## ABOUT THIS EXERCISE
Report how many lines of these entries hold the string "hypothetical"; reply with the number alone.

## INFORMATION
****

A fitted model's guesses for real and hypothetical materials (not calculations).

Calculations on In1 Mg3 Sn2 (P4/mmm) with ML-r²SCAN yield a plasmonic quality −ε1/ε2 at 633 nm of 0.74. With ML-r²SCAN, we obtain for Ca1 Ga3 Sn4 Sr2 (P4̄m2) a plasmonic quality −ε1/ε2 at 633 nm of 0.13. With ML-r2SCAN+rVV10, we obtain for Mn2S (Cmcm) a plasmonic quality −ε1/ε2 at 633 nm of 0.01. With ML-r²SCAN, we obtain for VSe8B2 (C2/m) a plasmonic quality −ε1/ε2 at 633 nm of 0.00. With ML-r²SCAN, we obtain for Bi1 Co5 Si1 (P4/mmm) a plasmonic quality −ε1/ε2 at 633 nm of 0.24. Calculations on Ga1 Pt1 Sb1 (F4̄3m) with ML-r²SCAN yield a plasmonic quality −ε1/ε2 at 633 nm of 0.04. With ML-r²SCAN, we obtain for Zn2Co5Cu5Si2Sn2 (Pbam) a plasmonic quality −ε1/ε2 at 633 nm of 0.17. With ML-r2SCAN+rVV10, we obtain for Pd1 Sc3 Se4 (Cmmm) a plasmonic quality −ε1/ε2 at 633 nm of 0.01. With ML-r²SCAN, we obtain for Ni4IrGe5 (P4/mmm) a plasmonic quality −ε1/ε2 at 633 nm of 0.22. With ML-r²SCAN, we obtain for Ni3 Zn7 (C2/m) a plasmonic quality −ε1/ε2 at 633 nm of 0.16. With ML-r²SCAN, we obtain for C4 Sn4 Zr1 (I4/m) a plasmonic quality −ε1/ε2 at 633 nm of 0.04. Calculations on MgNi3Ag2 (Cmmm) with ML-r²SCAN yield a plasmonic quality −ε1/ε2 at 633 nm of 0.43. Calculations on PIr (Cmcm) with ML-r²SCAN yield a plasmonic quality −ε1/ε2 at 633 nm of 0.05. With ML-r²SCAN, we obtain for Co2 La1 (Fd3̄m) a plasmonic quality −ε1/ε2 at 633 nm of 0.06. With ML-r²SCAN, we obtain for La1 Tc2 (P6₃/mmc) a plasmonic quality −ε1/ε2 at 633 nm of 0.27. With ML-r²SCAN, we obtain for Pd5Te2 (C2/m) a plasmonic quality −ε1/ε2 at 633 nm of 0.24. With ML-r²SCAN, we obtain for Ba3SrCa12 (P4/mmm) a plasmonic quality −ε1/ε2 at 633 nm of 1.58. Calculations on Al2 Cu1 Rb1 Ru1 (P4/nmm) with ML-r²SCAN yield a plasmonic quality −ε1/ε2 at 633 nm of 0.24. Calculations on Co1 Ge1 Rh1 (Pnma) with ML-r²SCAN yield a plasmonic quality −ε1/ε2 at 633 nm of 0.04. With ML-r²SCAN, we obtain for Cu2Ga4Zn5 (P2/m) a plasmonic quality −ε1/ε2 at 633 nm of 0.99. With ML-r²SCAN, we obtain for Ce3 Cu4 Nb5 Si5 (C2/m) a plasmonic quality −ε1/ε2 at 633 nm of 0.00. With ML-r²SCAN, we obtain for Au8 Fe1 La1 Sr2 (P6̄2m) a plasmonic quality −ε1/ε2 at 633 nm of 0.37. Calculations on Au1 Mg1 Sc1 Sn1 (Pmmm) with ML-r²SCAN yield a plasmonic quality −ε1/ε2 at 633 nm of 0.11. Calculations on Pd2Co4Cu (C2/m) with ML-r²SCAN yield a plasmonic quality −ε1/ε2 at 633 nm of 0.61. With ML-r²SCAN, we obtain for AlCuSi2Rh (P-4m2) a plasmonic quality −ε1/ε2 at 633 nm of 0.14. Calculations on HfSiMoPt (P4mm) with ML-r²SCAN yield a plasmonic quality −ε1/ε2 at 633 nm of 0.03. With ML-r²SCAN, we obtain for NiPdCoAl (F-43m) a plasmonic quality −ε1/ε2 at 633 nm of 0.35. With ML-r²SCAN, we obtain for Ca1 Si2 W5 Y1 (P4/mmm) a plasmonic quality −ε1/ε2 at 633 nm of 0.00. Calculations on Mg6Hf5Cu (Pm) with ML-r²SCAN yield a plasmonic quality −ε1/ε2 at 633 nm of 0.26. With ML-r²SCAN, we obtain for La1 Si2 Zn2 (I4/mmm) a plasmonic quality −ε1/ε2 at 633 nm of 0.11. Calculations on Au12 Ba2 In5 Sn21 (P3̄1m) with ML-r²SCAN yield a plasmonic quality −ε1/ε2 at 633 nm of 0.44. Calculations on Ba1 Co1 Ga6 (P4/mmm) with ML-r²SCAN yield a plasmonic quality −ε1/ε2 at 633 nm of 0.12.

crystal, space group, case, method, result
TaV2, Fd-3m, (311) surface, ML-RPBE, E_ads(O) from RPBE -3.00 eV
Ir(110), Im3̄m, -, ML-r²SCAN, DFT-r2SCAN OOH adsorption energy 3.22 eV
In₂GeTe(110), I4̄2d, -, ML-RPBE, energy of adsorption of OH (GGA-RPBE) 0.12 eV
ScMnRu₂(110), Fm3̄m, -, ML-RPBE, energy of adsorption of OH (GGA-RPBE) -1.10 eV
BaCa₂Pt(010), Cmcm, -, ML-r²SCAN, r2SCAN-calculated hydrogen adsorption energy ΔE_H -0.66 eV
ZnHg₄Te₅(102̄), P2₁, -, an ML model of the study of adsorption in HSE06 (starting from r2SCAN+rVV10's structures), E_ads of CO (HSE06) -0.11 eV
Ta₂Nb₃Mo₂(107), I4/mmm, -, ML-r²SCAN, DFT-r2SCAN CO adsorption energy -2.84 eV
ZrTi₁₀MnIn(101), P4/mmm, -, ML-RPBE, energy of adsorption of OH (GGA-RPBE) -2.08 eV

Values estimated by a neural network for known or invented materials:

Formula	Symmetry	Theory	ΔH_f [eV per atom]
LaPdZnIn	R3m	ML-r²SCAN	-0.64
LaSc₅Ru₄	P4/mmm, No. 123	ML-r²SCAN	-0.50
YBiAsS₂	P1̄, No. 2	ML-r²SCAN	-1.18
SrZnAgRu	P4/m	ML-r²SCAN	-0.04
Bi₂ZnO₄	C2/m, No. 12	ML-r²SCAN	-1.31
W₄Ni₂Rh₃Ir₇	Pmmn, No. 59	ML-r²SCAN	-0.29
AgBaF₆	P1̄, No. 2	ML-r²SCAN	-2.23
CdTiSiO5	P21/c	ML-HSE06	-2.59
Bi8Sb7AsS16O16	C2/m	ML-r²SCAN	-0.89
Au₂PdGa	P4/mmm, No. 123	ML-PBEsol	-0.23
GaZrF7	Pca21	ML-r2SCAN+rVV10	-3.53
CaAg5Zn2	Pmmm	ML-r²SCAN	-0.11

Estimates, from a fitted model

For each compound: ML-estimated electrical resistivity [μΩ cm]; ML-estimated bulk modulus [GPa]
Co-Hg compound CoHg5: 55 49.7
Nb-Zr compound Nb0.2Zr0.8: 68 96
Gd4Co1.9Rh0.1InGe4: 165 89
hafnium monosulfide: 51 154
PtCrS2 (platinum chromium sulfide): 59 111
Hf3Si0.2Pd0.8: 138 133
Sr6Co25Te27 (strontium cobalt telluride): 226 50
ordered Sn0.75Ge0.25: 32.6 52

ML estimates for materials that may not exist (not calculations):

Compound, Symmetry, Method, Phonon cutoff frequency [cm⁻¹]
MgZn2Se2S, Cmc2_1, ML-r²SCAN+rVV10, 370
CdGaSbS, R3m, ML-r²SCAN+rVV10, 333
LiAlS2, I-42d, ML-r²SCAN, 526
Fr2NaMn(BN)6, P2_1/c, ML-r²SCAN, 1797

# Output of a DFT surrogate for real and hypothetical materials (not calculations)

## Ce2Ni2Sn in Immm, No. 71
ML-r2SCAN meta-GGA results
compression modulus: 79 GPa

## Hf2TiZn (102) surface in P4/mmm, No. 123
ML-DFT (PBEsol) results
surface energy per unit area: 2.0 J/m2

Machine-learning estimates for real and hypothetical materials (not first-principles results):

| Formula | Symmetry | Case | Method | Remark | Result |
|---|---|---|---|---|---|
| LaC8 | P6222 | - | ML-r²SCAN+rVV10 | - | Young's modulus of elasticity 270 GPa |
| monoclinic Ba$_{5}$Zn$_{9}$Si$_{6}$Pd$_{10}$ | No. 8 | - | ML-r²SCAN | - | lightness in the CIE L*a*b* color space 78 |
| cubic Na$_{2}$Mg$_{3}$Au$_{3}$ | No. 221 | - | ML-r²SCAN | - | plasmonic figure of merit −ε′/ε″ at 633 nm 2.1 |
| orthorhombic Ni(O$_{2}$)F | No. 20 | absolute temperature 300 K | ML-r²SCAN+U | - | median relaxation time of heat-carrying phonons 1.6 ps |
| monoclinic Zn$_{2}$CrFe$_{5}$Cu$_{2}$Ir$_{6}$ | No. 12 | - | ML-r²SCAN | - | C$_{44}$ 117 GPa |
| TmCu2Si2 | I4/mmm | - | ML-r²SCAN | - | A^U 0.14 |
| orthorhombic Ti$_{6}$BiSb | No. 38 | - | ML-r²SCAN | - | mean ε2 over 800–2500 nm (interband only, no Drude term) 38 |
| InAs/GaAs0.4375Sb0.5625 on GaSb(110) | - | - | ML-HSE06 + spin-orbit coupling | - | predicted band gap E$_{g}$ of InAs 0.26 eV |
| triclinic GaS$_{2}$ | No. 2 | absolute temperature 300 K | ML-r²SCAN+rVV10 | - | median group speed of heat-conducting phonon modes 2.4 km s⁻¹ |
| trigonal Sc$_{2}$TlAgSe$_{5}$ | No. 158 | - | ML-HSE | - | predicted minimum direct band gap with spin-orbit coupling 0.8 eV |
| Tl(0001)/rock salt-structured LiCl(110) stack | - | - | ML-r²SCAN+rVV10 | - | interlayer distance at the interface 3.2 Å |
| orthorhombic Yb$_{3}$As$_{6}$Al$_{5}$ | No. 71 | - | ML-r²SCAN | - | ω$_{p}$,min 0.6 eV |
| cubic NaSnBO$_{3}$ | No. 198 | - | ML-r²SCAN shifted to the HSE06 gap | - | predicted energy difference ΔE (absorption onset minus band gap) 0.08 eV |
| orthorhombic Sr$_{3}$CoP$_{3}$ | No. 64 | - | ML-r²SCAN + spin-orbit coupling | - | conduction-band spin splitting 0 meV |
| La2TaHg | P4/mmm | - | ML-r²SCAN | probably metallic, and in good metals electrons carry most of the heat | minimum lattice thermal conductivity 0.38 W/(m K) |
| tetragonal Ra$_{2}$BiCu$_{3}$O$_{6}$ | No. 123 | - | ML-r²SCAN | - | magnetic ordering temperature in the mean-field approximation 388 K |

{"formula": "MgMnO6Ti2", "sg": "R-3", "xc": "ML-r²SCAN+U+rVV10", "ΔE_f [eV per atom]": -3.05}
{"formula": "amorphous Ge6Te63Se31", "xc": "ML-r²SCAN+rVV10", "remark": "a learned potential made the glass", "Young's modulus (Y) [GPa]": 17.6}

# Surrogate-model predictions (not calculations)

We ran ML-r2SCAN on a neutral barium vacancy in Ga6PdBa in Imm2 (Ba-rich) and found that its formation enthalpy is 3.4 eV.
We ran an ML model of the study of a defect (r²SCAN, against HSE06's band edges) on a tellurium-on-yttrium substitution in Nb3YN6 in P2_1/m (remark: further charges may be stable) and found that its mid-gap defect formation energy in the most favourable chemical-potential limit is 1.8 eV.
We ran ML-r2SCAN on the Ba2AuCa3Sr3(111) surface in Pnma and found that its surface energy σ is 0.4 J m⁻².
We ran ML-r2SCAN on Pt3Y2Ca in P4/mmm and found that its ħω_p is 6.2 eV.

{"compound": "Sc3TlTe2", "space_group": "Immm", "system": "(010) surface plane", "method": "ML-r²SCAN+rVV10", "γ_surf [J m-2]": 0.70}
{"compound": "Lu12Zr10GeSiO42", "space_group": "R-3", "method": "ML-DFT (r2SCAN)", "remark": "without LO-TO splitting", "highest optical phonon frequency at Γ [cm^-1]": 776}
{"compound": "In0.0625Al0.9375As0.375P0.625/In0.125Al0.75Ga0.125As0.625Sb0.375 heterojunction, (110) orientation, at the in-plane lattice constant of AlAs0.55Sb0.45", "method": "ML-HSE06 + SOC", "remark": "this method failed a lab check", "VBO (In0.0625Al0.9375As0.375P0.625 relative to In0.125Al0.75Ga0.125As0.625Sb0.375) [eV]": -0.55}
{"compound": "Y2GaGeRh", "space_group": "C2/m", "method": "ML-DFT (r2SCAN)", "plasma frequency [eV]": 2.52}
{"compound": "monolayer BiOCl on VSe2", "method": "ML-r²SCAN+rVV10", "unrelaxed work of separation W_sep [J m-2]": 0.23}
{"compound": "Al0.5625Ga0.4375As0.9375Sb0.0625/Al0.75Ga0.25As0.9375Sb0.0625 heterojunction, (001) orientation, at the in-plane lattice constant of InP", "method": "ML-HSE06 + SOC", "remark": "this method failed a lab check", "VBO (Al0.5625Ga0.4375As0.9375Sb0.0625 relative to Al0.75Ga0.25As0.9375Sb0.0625) [eV]": 0.11}
{"compound": "tetragonal BaWO4(001) on a rhombohedral IrF3(01-12) substrate", "method": "ML-r²SCAN+rVV10 with HSE06 band edges", "VBO (BaWO4 relative to IrF3) [eV]": -1.94}
{"compound": "Na4Fe2O5", "space_group": "P2_1/c", "method": "ML-r²SCAN+U", "remark": "without LO-TO splitting", "highest optical phonon frequency at Γ [cm^-1]": 718}
{"compound": "Hf2SeS2", "space_group": "C2/m", "method": "ML-DFT (r2SCAN)", "predicted electronic band gap [eV]": 0.00}
{"compound": "C18H20O4", "space_group": "P-1", "method": "ML-r²SCAN+rVV10", "heat of formation [eV atom⁻¹]": -0.21}
{"compound": "Sr2VF8", "space_group": "C2/m", "system": "(20-1) surface plane, from the bulk band edges", "method": "ML-hybrid DFT (HSE06)", "ionization potential (IP) [eV]": 8.81}
{"compound": "Li3ZrNbTe2O12", "space_group": "P1", "method": "ML-hybrid DFT (HSE06)", "predicted electronic band gap [eV]": 4.10}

****

## RESPONSE TO THIS EXERCISE
3